## Task instructions
For the listing below, print exactly the lines from the line with "Se 0 7.631 10.417" to the line with "Se -6.594 13.343 10.439", both included, and nothing beyond them.

## Supplied entries
Mo 3.303 11.444 8.76
Mo 6.612 11.442 8.765
Mo 9.91 11.419 8.752
Mo 13.209 11.443 8.769
Mo -8.259 14.306 8.804
Mo -4.956 14.31 8.77
Mo -1.651 14.306 8.759
Mo 1.652 14.306 8.758
Mo 4.957 14.309 8.767
Mo 8.259 14.306 8.802
Se 0.001 1.924 10.439
Se 3.319 1.917 10.421
Se 6.612 1.91 10.412
Se 9.912 1.908 10.412
Se 13.212 1.909 10.412
Se 16.506 1.917 10.421
Se -1.653 4.772 10.419
Se 1.655 4.772 10.418
Se 4.959 4.771 10.414
Se 8.261 4.767 10.411
Se 11.562 4.767 10.412
Se 14.864 4.771 10.415
Se -3.304 7.629 10.416
Se 0 7.631 10.417
Se 3.305 7.629 10.414
Se 6.607 7.625 10.412
Se 9.911 7.624 10.41
Se 13.215 7.625 10.414
Se -4.955 10.487 10.419
Se -1.651 10.49 10.418
Se 1.651 10.49 10.417
Se 4.955 10.486 10.416
Se 8.257 10.473 10.419
Se 11.563 10.473 10.42
Se -6.594 13.343 10.439
Se 6.593 13.342 10.436
Se -3.3 13.353 10.42
Se 0.001 13.352 10.415
Se 3.301 13.352 10.417
Se -4.94 16.219 10.422
Se -1.648 16.214 10.415
Se 1.65 16.214 10.414
Se 4.942 16.218 10.42
Se 9.91 13.325 10.475
Se -8.237 16.225 10.477
Se 8.238 16.224 10.477
Cu 9.912 15.257 11.904

A slab (CuMo36Se72, charge +1), relaxed in HSE06:
109
Lattice="19.6876 0 0 -9.8438 17.05 0 0 0 19" pbc="T T F"
Se 3.28 1.893 7.229
Se 6.56 1.897 7.203
Se 9.844 1.896 7.192
Se 13.128 1.897 7.203
Se 16.407 1.893 7.229
Se -1.643 4.725 7.218
Se 1.643 4.725 7.218
Se 4.923 4.732 7.203
Se 8.204 4.736 7.192
Se 11.484 4.736 7.192
Se 14.765 4.732 7.204
Se -3.282 7.575 7.194
Se 0 7.568 7.2
Se 3.283 7.575 7.194
Se 6.565 7.576 7.193
Se 9.844 7.577 7.192
Se 13.123 7.576 7.193
Se -4.924 10.419 7.194
Se -1.642 10.418 7.191
Se 1.642 10.418 7.191
Se 4.925 10.419 7.194
Se 8.207 10.42 7.204
Se 11.481 10.42 7.204
Se -6.573 13.263 7.218
Se -3.289 13.265 7.2
Se 0 13.262 7.191
Se 3.289 13.265 7.2
Se 6.573 13.263 7.218
Se 9.844 13.262 7.23
Se -4.929 16.109 7.218
Se -1.642 16.104 7.194
Se 1.642 16.104 7.194
Se 4.929 16.109 7.218
Se 0 1.877 7.281
Se -8.218 16.11 7.281
Se 8.218 16.11 7.281
Mo 9.844 0.001 8.843
Mo 8.206 2.844 8.846
Mo 11.482 2.844 8.846
Mo 6.567 5.684 8.846
Mo 9.844 5.683 8.843
Mo 13.121 5.684 8.846
Mo -1.642 8.524 8.844
Mo 1.642 8.524 8.844
Mo 4.923 8.523 8.843
Mo 8.204 8.52 8.846
Mo 11.484 8.52 8.846
Mo 14.764 8.523 8.844
Mo -3.282 11.365 8.844
Mo 0 11.366 8.841
Mo 3.282 11.365 8.844
Mo -1.64 14.209 8.844
Mo 1.64 14.209 8.844
Mo 0 -0.001 8.947
Mo 3.302 0.014 8.894
Mo 6.572 0.002 8.854
Mo 13.116 0.002 8.854
Mo 16.386 0.013 8.894
Mo 4.928 2.845 8.867
Mo 14.759 2.845 8.867
Mo 1.663 2.851 8.894
Mo 18.025 2.851 8.894
Mo 0 5.681 8.863
Mo 3.288 5.689 8.855
Mo 16.4 5.689 8.855
Mo 6.56 11.357 8.855
Mo 9.844 11.358 8.867
Mo 13.128 11.357 8.855
Mo -4.923 14.208 8.863
Mo 4.923 14.208 8.863
Mo 8.206 14.183 8.894
Mo 11.483 14.183 8.894
Se 3.31 1.911 10.538
Se 6.58 1.897 10.506
Se 9.844 1.895 10.496
Se 13.108 1.897 10.506
Se 16.377 1.91 10.538
Se 4.934 4.749 10.506
Se 8.208 4.738 10.497
Se 11.48 4.738 10.497
Se 14.754 4.749 10.506
Se -1.657 4.769 10.52
Se 1.657 4.769 10.519
Se -3.285 7.587 10.499
Se 0 7.587 10.5
Se 3.285 7.587 10.499
Se 6.564 7.577 10.496
Se 9.844 7.572 10.497
Se 13.124 7.577 10.496
Se -4.915 10.41 10.499
Se -1.639 10.42 10.493
Se 1.639 10.42 10.493
Se 4.915 10.41 10.499
Se 8.198 10.402 10.506
Se 11.49 10.402 10.506
Se -6.541 13.229 10.52
Se 6.541 13.229 10.519
Se 9.844 13.227 10.538
Se -3.272 13.255 10.5
Se 0 13.258 10.493
Se 3.272 13.255 10.5
Se -4.884 16.099 10.519
Se -1.63 16.1 10.498
Se 1.63 16.1 10.498
Se 4.884 16.099 10.519
Se 0 2 10.566
Se -8.11 16.049 10.566
Se 8.11 16.049 10.566
Cu 0 -0.001 11.809

A slab (CuMo36Se72, net moment 1 μB), relaxed in HSE06:
109
Lattice="19.6876 0 0 -9.8438 17.05 0 0 0 19" pbc="T T F"
Se 9.844 1.894 7.143
Se 8.203 4.736 7.142
Se 11.485 4.736 7.142
Se -3.28 7.577 7.145
Se 3.281 7.577 7.145
Se 6.562 7.578 7.143
Se 9.844 7.578 7.142
Se 13.125 7.578 7.143
Se -4.922 10.42 7.146
Se -1.641 10.419 7.145
Se 1.641 10.419 7.145
Se 4.922 10.42 7.145
Se 0 13.262 7.145
Se -1.641 16.102 7.146
Se 1.641 16.102 7.146
Se 0 1.88 7.21
Se 3.283 1.895 7.169
Se 6.561 1.895 7.152
Se 13.127 1.895 7.152
Se 16.404 1.895 7.169
Se -1.642 4.727 7.164
Se 1.642 4.727 7.164
Se 4.921 4.734 7.152
Se 14.766 4.734 7.152
Se 0 7.571 7.151
Se 8.204 10.421 7.151
Se 11.484 10.421 7.152
Se -6.571 13.264 7.164
Se -3.287 13.264 7.151
Se 3.287 13.264 7.151
Se 6.571 13.264 7.164
Se 9.844 13.259 7.169
Se -8.215 16.11 7.21
Se -4.929 16.108 7.164
Se 4.929 16.108 7.164
Se 8.215 16.11 7.21
Mo 3.304 0.022 8.83
Mo 6.57 -0.001 8.802
Mo 9.844 0 8.794
Mo 13.117 -0.001 8.802
Mo 16.384 0.022 8.83
Mo 4.929 2.846 8.81
Mo 8.207 2.843 8.795
Mo 11.481 2.843 8.795
Mo 14.759 2.846 8.81
Mo 1.671 2.85 8.83
Mo 18.017 2.85 8.83
Mo -3.284 5.69 8.802
Mo 0 5.684 8.811
Mo 3.285 5.69 8.802
Mo 6.566 5.685 8.795
Mo 9.844 5.683 8.791
Mo 13.122 5.685 8.795
Mo -4.922 8.525 8.794
Mo -1.641 8.526 8.796
Mo 1.641 8.526 8.796
Mo 4.922 8.525 8.794
Mo 8.203 8.521 8.794
Mo 11.485 8.521 8.794
Mo -6.558 11.36 8.802
Mo -3.28 11.366 8.796
Mo 0 11.367 8.794
Mo 3.281 11.366 8.796
Mo 6.558 11.36 8.802
Mo 9.844 11.358 8.81
Mo -4.921 14.208 8.811
Mo -1.639 14.208 8.796
Mo 1.64 14.208 8.796
Mo 4.922 14.208 8.811
Mo 8.211 14.178 8.83
Mo 11.477 14.178 8.83
Mo 0 0 8.872
Se 9.844 1.895 10.445
Se 8.206 4.738 10.443
Se 11.481 4.738 10.443
Se -3.283 7.585 10.448
Se 3.284 7.585 10.448
Se 6.563 7.578 10.444
Se 9.844 7.574 10.443
Se 13.125 7.578 10.445
Se -4.916 10.414 10.448
Se -1.639 10.42 10.446
Se 1.639 10.42 10.446
Se 4.917 10.414 10.448
Se 0 13.259 10.446
Se -1.633 16.101 10.448
Se 1.633 16.101 10.448
Se 3.31 1.911 10.483
Se 6.576 1.897 10.451
Se 13.111 1.897 10.451
Se 16.377 1.911 10.483
Se 0 1.972 10.515
Se 4.931 4.747 10.451
Se 14.757 4.747 10.451
Se -1.652 4.759 10.463
Se 1.652 4.759 10.463
Se 0 7.586 10.451
Se 8.198 10.406 10.451
Se 11.489 10.406 10.451
Se -6.549 13.24 10.464
Se 6.549 13.24 10.463
Se 9.844 13.227 10.483
Se -3.274 13.257 10.451
Se 3.274 13.257 10.451
Se -8.136 16.064 10.515
Se -4.896 16.102 10.463
Se 4.897 16.101 10.463
Se 8.137 16.064 10.515
Cu 0 0 11.858

A slab (CuMo36Se72, net moment 1 μB), relaxed in HSE06:
109
Lattice="19.6876 0 0 -9.8438 17.05 0 0 0 19" pbc="T T F"
Se 0 1.882 7.026
Se 3.282 1.894 7.007
Se 6.562 1.894 7.001
Se 9.844 1.893 6.997
Se 13.126 1.894 7
Se 16.406 1.894 7.007
Se -1.639 4.73 7.01
Se 1.639 4.73 7.01
Se 4.92 4.737 7.001
Se 8.203 4.736 6.997
Se 11.485 4.736 6.997
Se 14.767 4.737 7.001
Se -3.28 7.578 7.004
Se 0 7.576 7.006
Se 3.281 7.578 7.004
Se 6.561 7.578 7.001
Se 9.844 7.578 7
Se 13.127 7.578 7.001
Se -4.925 10.423 7.01
Se -1.642 10.42 7.006
Se 1.642 10.42 7.006
Se 4.926 10.423 7.01
Se 8.204 10.419 7.007
Se 11.484 10.419 7.007
Se -6.572 13.267 7.026
Se -3.287 13.262 7.01
Se 0 13.26 7.004
Se 3.287 13.262 7.01
Se 6.573 13.267 7.026
Se 9.844 13.268 7.035
Se -8.209 16.099 7.035
Se -4.922 16.103 7.008
Se -1.64 16.101 7.001
Se 1.641 16.101 7.001
Se 4.922 16.103 7.007
Se 8.209 16.099 7.035
Mo 9.844 0 8.649
Mo 8.205 2.842 8.647
Mo 11.483 2.842 8.647
Mo 6.563 5.683 8.649
Mo 9.844 5.682 8.647
Mo 13.125 5.683 8.649
Mo 3.295 0.008 8.657
Mo 6.567 0 8.653
Mo 13.121 0 8.653
Mo 16.393 0.008 8.657
Mo 1.644 2.839 8.665
Mo 4.925 2.845 8.653
Mo 14.763 2.845 8.653
Mo 18.044 2.839 8.665
Mo -3.282 5.683 8.654
Mo 0 5.683 8.658
Mo 3.282 5.683 8.654
Mo -4.922 8.524 8.654
Mo -1.64 8.525 8.656
Mo 1.641 8.525 8.656
Mo 4.922 8.524 8.654
Mo 8.202 8.521 8.653
Mo 11.487 8.521 8.653
Mo -3.281 11.366 8.658
Mo 0 11.366 8.656
Mo 3.281 11.366 8.658
Mo 6.566 11.365 8.665
Mo 9.844 11.351 8.657
Mo 13.122 11.364 8.665
Mo -8.204 14.209 8.693
Mo -4.922 14.212 8.665
Mo -1.64 14.209 8.654
Mo 1.64 14.209 8.654
Mo 4.922 14.212 8.665
Mo 8.205 14.209 8.693
Mo -9.844 17.048 8.693
Se 0 1.909 10.324
Se 3.293 1.902 10.312
Se 6.568 1.897 10.3
Se 9.844 1.896 10.298
Se 13.12 1.897 10.3
Se 16.394 1.902 10.312
Se -1.643 4.739 10.308
Se 1.644 4.739 10.308
Se 4.926 4.738 10.303
Se 8.205 4.735 10.298
Se 11.483 4.735 10.298
Se 14.762 4.738 10.303
Se -3.281 7.577 10.304
Se 0 7.579 10.307
Se 3.282 7.577 10.304
Se 6.562 7.573 10.303
Se 9.844 7.572 10.3
Se 13.126 7.573 10.303
Se -4.92 10.415 10.308
Se -1.639 10.419 10.307
Se 1.64 10.419 10.307
Se 4.921 10.415 10.308
Se 8.203 10.405 10.312
Se 11.485 10.405 10.312
Se -6.549 13.253 10.324
Se -3.277 13.262 10.308
Se 0 13.261 10.304
Se 3.277 13.262 10.308
Se 6.55 13.253 10.324
Se -4.909 16.109 10.312
Se -1.637 16.104 10.303
Se 1.637 16.104 10.303
Se 4.909 16.109 10.312
Se 9.844 13.257 10.355
Se -8.199 16.105 10.355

## Problem solution
Se 0 7.631 10.417
Se 3.305 7.629 10.414
Se 6.607 7.625 10.412
Se 9.911 7.624 10.41
Se 13.215 7.625 10.414
Se -4.955 10.487 10.419
Se -1.651 10.49 10.418
Se 1.651 10.49 10.417
Se 4.955 10.486 10.416
Se 8.257 10.473 10.419
Se 11.563 10.473 10.42
Se -6.594 13.343 10.439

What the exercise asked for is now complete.